## Required action:
All of the records below need to be returned exactly.

Saved data entries:
##############################

Task: estimate the r2SCAN+rVV10 result for chalcopyrite BeGeAs<sub>2</sub>.
Answer: work of adhesion to Mg(0001) (r2SCAN+rVV10) 1.29 J/m^2

Q: What does r2SCAN+rVV10 give for Y<sub>2</sub>Ge (Cmcm) (partner: Mg(0001), face: (0 1 1))?
A: The work of adhesion to Mg(0001) (r2SCAN+rVV10) is 1.58 J/m^2, the wetting ratio with the magnesium (0001) surface calculated using r2SCAN with the rVV10 van der Waals correction is 1.117 and the interface energy with Mg(0001) (r2SCAN+rVV10) is 0.32 J/m^2.

Q: What does r2SCAN+rVV10 give for V<sub>4</sub>C<sub>3</sub> (Cmmm)?
A: The work of adhesion to Mg(0001) (r2SCAN+rVV10) is 2.02 J/m^2, the interface energy with Mg(0001) (r2SCAN+rVV10) is 0.82 J/m^2 and the wetting ratio with the magnesium (0001) surface calculated using r2SCAN with the rVV10 van der Waals correction is 1.423.

Q: What does r2SCAN+rVV10 give for Zr<sub>2</sub>GeTe (R3m)?
A: The work of adhesion to Mg(0001) (r2SCAN+rVV10) is 1.41 J/m^2 and the wetting ratio with the magnesium (0001) surface calculated using r2SCAN with the rVV10 van der Waals correction is 0.994.

Task: estimate the r2SCAN+rVV10 result for UCuAs<sub>2</sub> (P4/nmm).
Answer: work of adhesion to Mg(0001) (r2SCAN+rVV10) 2.00 J/m^2 and wetting ratio with the magnesium (0001) surface calculated using r2SCAN with the rVV10 van der Waals correction 1.409

Task: estimate the r2SCAN+rVV10 result for Zr<sub>5</sub>N<sub>2</sub> (C2/c).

##############################

## Result for this exercise:
Task: estimate the r2SCAN+rVV10 result for chalcopyrite BeGeAs<sub>2</sub>.
Answer: work of adhesion to Mg(0001) (r2SCAN+rVV10) 1.29 J/m^2

Q: What does r2SCAN+rVV10 give for Y<sub>2</sub>Ge (Cmcm) (partner: Mg(0001), face: (0 1 1))?
A: The work of adhesion to Mg(0001) (r2SCAN+rVV10) is 1.58 J/m^2, the wetting ratio with the magnesium (0001) surface calculated using r2SCAN with the rVV10 van der Waals correction is 1.117 and the interface energy with Mg(0001) (r2SCAN+rVV10) is 0.32 J/m^2.

Q: What does r2SCAN+rVV10 give for V<sub>4</sub>C<sub>3</sub> (Cmmm)?
A: The work of adhesion to Mg(0001) (r2SCAN+rVV10) is 2.02 J/m^2, the interface energy with Mg(0001) (r2SCAN+rVV10) is 0.82 J/m^2 and the wetting ratio with the magnesium (0001) surface calculated using r2SCAN with the rVV10 van der Waals correction is 1.423.

Q: What does r2SCAN+rVV10 give for Zr<sub>2</sub>GeTe (R3m)?
A: The work of adhesion to Mg(0001) (r2SCAN+rVV10) is 1.41 J/m^2 and the wetting ratio with the magnesium (0001) surface calculated using r2SCAN with the rVV10 van der Waals correction is 0.994.

Task: estimate the r2SCAN+rVV10 result for UCuAs<sub>2</sub> (P4/nmm).
Answer: work of adhesion to Mg(0001) (r2SCAN+rVV10) 2.00 J/m^2 and wetting ratio with the magnesium (0001) surface calculated using r2SCAN with the rVV10 van der Waals correction 1.409

Task: estimate the r2SCAN+rVV10 result for Zr<sub>5</sub>N<sub>2</sub> (C2/c).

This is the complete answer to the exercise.